What you have to do | Restate word for word every line from the top of the data below down through the line that holds "5. K2CaSnSe4 (I-42m): r2SCAN+rVV10".
Dataset excerpts section start
BaLiSeF (space group P4/nmm, No. 129) was studied in PBEsol, where its static k value equals 11.1.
formula  symmetry  functional  remark  energy of mixing from LaAuZn2In and LaAuZn2Ga in the I-4m2 structure [meV/atom]
La2Au2Zn4InGa  C222  SevenNet-0 (machine-learned potential)  doubtful: the cell and its end members may not have kept one structure  0.324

First-principles data

1. MnF3 (C2/c): r2SCAN+U m_e* (6° from a*) 0.85 m₀, electron effective mass along a direction 6° from [001] 2.9 m₀, effective electron mass in the b direction 4.3 m₀
2. Rb2TeS2 (Cmc21): r2SCAN+rVV10 a-axis electron effective mass 0.33 m₀, c-axis electron effective mass 0.54 m₀, effective electron mass in the b direction 41 m₀
3. La3MnAlSe7 (P63): r2SCAN+rVV10 m_e* (∥ ab) 15 m₀, c-axis electron effective mass 2.3 m₀
4. Ba3Fe2TiO9 (P-3m1): r2SCAN+U m_e* (∥ ab) 4.2 m₀, c-axis electron effective mass 20 m₀
5. K2CaSnSe4 (I-42m): r2SCAN+rVV10 m_e* (∥ ab) 0.46 m₀, c-axis electron effective mass 0.35 m₀
6. Tl2BiGaO4 (Pmn21): r2SCAN+rVV10 a-axis electron effective mass 0.32 m₀, c-axis electron effective mass 0.85 m₀, effective electron mass in the b direction 2.0 m₀
7. SrGe2O5 (P-1): DFT (r2SCAN) m_e* at 23° from b 0.34 m₀, electron effective mass in a direction tilted 15 degrees from the perpendicular to the ab plane 0.34 m₀, m_e* (23° from a*) 0.39 m₀
8. K2V3Br8 (C2/m): r2SCAN+U+rVV10 effective electron mass in the b direction 1.6 m₀, electron effective mass in a direction tilted 9 degrees from the perpendicular to the ab plane 10 m₀, effective electron mass at 9° to the a direction 20 m₀
9. Cd4GeS6 (Cc): DFT (r2SCAN) electron effective mass along an axis tilted 9 degrees from [10−1] 0.22 m₀, effective electron mass m*_e (⊥ to that direction) 0.24 m₀
10. Bi2Ti2O7 (C2/m): DFT (r2SCAN) effective electron mass in the b direction 0.69 m₀, m_e* (17° from a*) 1.5 m₀, electron effective mass along a direction 17° from [001] 2.2 m₀
11. MnAs2Se4 (C2/m): r2SCAN+rVV10 effective electron mass in the b direction 0.14 m₀, electron effective mass along an axis tilted 3 degrees from [10−1] 0.53 m₀, electron effective mass along an axis tilted 5 degrees from [101] 2.9 m₀
12. K2Te2O5 (P21/c): DFT (r2SCAN) electron effective mass along a direction 6° from [001] 0.83 m₀, effective electron mass in the b direction 1.5 m₀, m_e* (6° from a*) 4.2 m₀
13. TiHSeCl (R3m): r2SCAN+rVV10 m_e* (∥ ab) 1.9 m₀, c-axis electron effective mass 1.2 m₀
14. Na3Ca3InP4 (P63mc): DFT (r2SCAN) m_e* (∥ ab) 0.40 m₀, c-axis electron effective mass 0.49 m₀
15. TlScP2Se7 (C2): r2SCAN+rVV10 effective mass of electrons normal to the (100) plane 0.32 m₀, effective electron mass in the b direction 0.47 m₀, c-axis electron effective mass 3.6 m₀
16. SrCd2MnF8 (I-4): r2SCAN+U m_e* (∥ ab) 0.50 m₀, c-axis electron effective mass 0.48 m₀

Formula & Case & Theory & Remark & C_Q (e²qQ/h) of ¹¹⁵In [MHz] \\
\hline
amorphous InGaZnO$_4$ & In atom (bonded to 5 O; 2.55 Å from the defect) at interstitial H (charge +1; as a hydroxyl; nearest metals Ga at 2.3 Å, Zn at 2.5 Å, Zn at 2.5 Å, In at 2.6 Å and Zn at 2.7 Å) & LAK on r2SCAN geometries & such values missed their lab check, which had only other elements; a learned potential made the glass & 185 \\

DFT results

Calculations on a Zn atom (bonded to 4 O; 3.53 Å from the defect) at an O vacancy holding one H (charge -1; as H on metal; the missing O was bonded to 1 In, 1 Ga and 1 Zn; nearest metals Ga at 1.8 Å, Zn at 2.1 Å, In at 2.7 Å, In at 3.0 Å and Zn at 3.0 Å) in amorphous oxide with a metal composition of In:Ga:Zn = 5:1:6 with DFT (r2SCAN) (remark: such values missed their lab check; a learned potential made the glass; it may ionize in a larger cell; metals trap two of the electrons, and in HSE06 such forms are almost never as stable as charge +1; includes a lasting rearrangement of the glass) yield an electric quadrupole interaction constant C_Q(⁶⁷Zn) of 14.6 MHz and a quadrupolar asymmetry parameter η_Q of 0.42.
Calculations on a Zn atom (bonded to 5 O; 2.53 Å from the defect) at interstitial H (charge -1; as a hydroxyl; nearest metals Zn at 2.5 Å, In at 2.6 Å, Zn at 2.6 Å, Zn at 2.9 Å and Zn at 3.0 Å) in amorphous oxide with a metal composition of In:Ga:Zn = 1:1:2 with DFT (r2SCAN) (remark: such values missed their lab check; a learned potential made the glass; it may ionize in a larger cell; metals trap two of the electrons, and in HSE06 such forms are almost never as stable as charge +1; includes a lasting rearrangement of the glass; the sign means little, as η is near 1) yield an electric quadrupole interaction constant C_Q(⁶⁷Zn) of 11.6 MHz and a quadrupolar asymmetry parameter η_Q of 0.91.
Calculations on a Zn atom (bonded to 4 O; 3.50 Å from the defect) at an O vacancy (charge +2; the missing O was bonded to 3 Ga; nearest metals Ga at 2.5 Å, Ga at 2.6 Å, Ga at 2.8 Å, Zn at 3.5 Å and Ga at 3.6 Å) in amorphous oxide with a metal composition of In:Ga:Zn = 1:2:1 with DFT (r2SCAN) (remark: such values missed their lab check; a learned potential made the glass; includes a lasting rearrangement of the glass; the sign means little, as η is near 1) yield an electric quadrupole interaction constant C_Q(⁶⁷Zn) of -12.7 MHz and a quadrupolar asymmetry parameter η_Q of 0.93.
With LAK on r²SCAN geometries, we obtain for a Zn atom (bonded to 4 O; 2.53 Å from the defect) at interstitial H (charge -1; as a hydroxyl; nearest metals Ga at 2.4 Å, Ga at 2.5 Å, Zn at 2.5 Å, Ga at 2.8 Å and In at 2.8 Å) in amorphous InGaZnO4 generated with a cooling rate of 3 K/ps (remark: such values missed their lab check; a learned potential made the glass; the structure isn't a minimum in HSE06; metals trap two of the electrons, and in HSE06 such forms are almost never as stable as charge +1; includes a lasting rearrangement of the glass; the sign means little, as η is near 1) an electric quadrupole interaction constant C_Q(⁶⁷Zn) of 23.9 MHz.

DFT results

At the TASK level, Sn2P3O10 in Cm shows a density of states N(E) averaged over approximately EF ± 0.4 eV of 0.229 states/eV per atom.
Dataset excerpts section end
Solution to the problem |
BaLiSeF (space group P4/nmm, No. 129) was studied in PBEsol, where its static k value equals 11.1.
formula  symmetry  functional  remark  energy of mixing from LaAuZn2In and LaAuZn2Ga in the I-4m2 structure [meV/atom]
La2Au2Zn4InGa  C222  SevenNet-0 (machine-learned potential)  doubtful: the cell and its end members may not have kept one structure  0.324

First-principles data

1. MnF3 (C2/c): r2SCAN+U m_e* (6° from a*) 0.85 m₀, electron effective mass along a direction 6° from [001] 2.9 m₀, effective electron mass in the b direction 4.3 m₀
2. Rb2TeS2 (Cmc21): r2SCAN+rVV10 a-axis electron effective mass 0.33 m₀, c-axis electron effective mass 0.54 m₀, effective electron mass in the b direction 41 m₀
3. La3MnAlSe7 (P63): r2SCAN+rVV10 m_e* (∥ ab) 15 m₀, c-axis electron effective mass 2.3 m₀
4. Ba3Fe2TiO9 (P-3m1): r2SCAN+U m_e* (∥ ab) 4.2 m₀, c-axis electron effective mass 20 m₀
5. K2CaSnSe4 (I-42m): r2SCAN+rVV10 m_e* (∥ ab) 0.46 m₀, c-axis electron effective mass 0.35 m₀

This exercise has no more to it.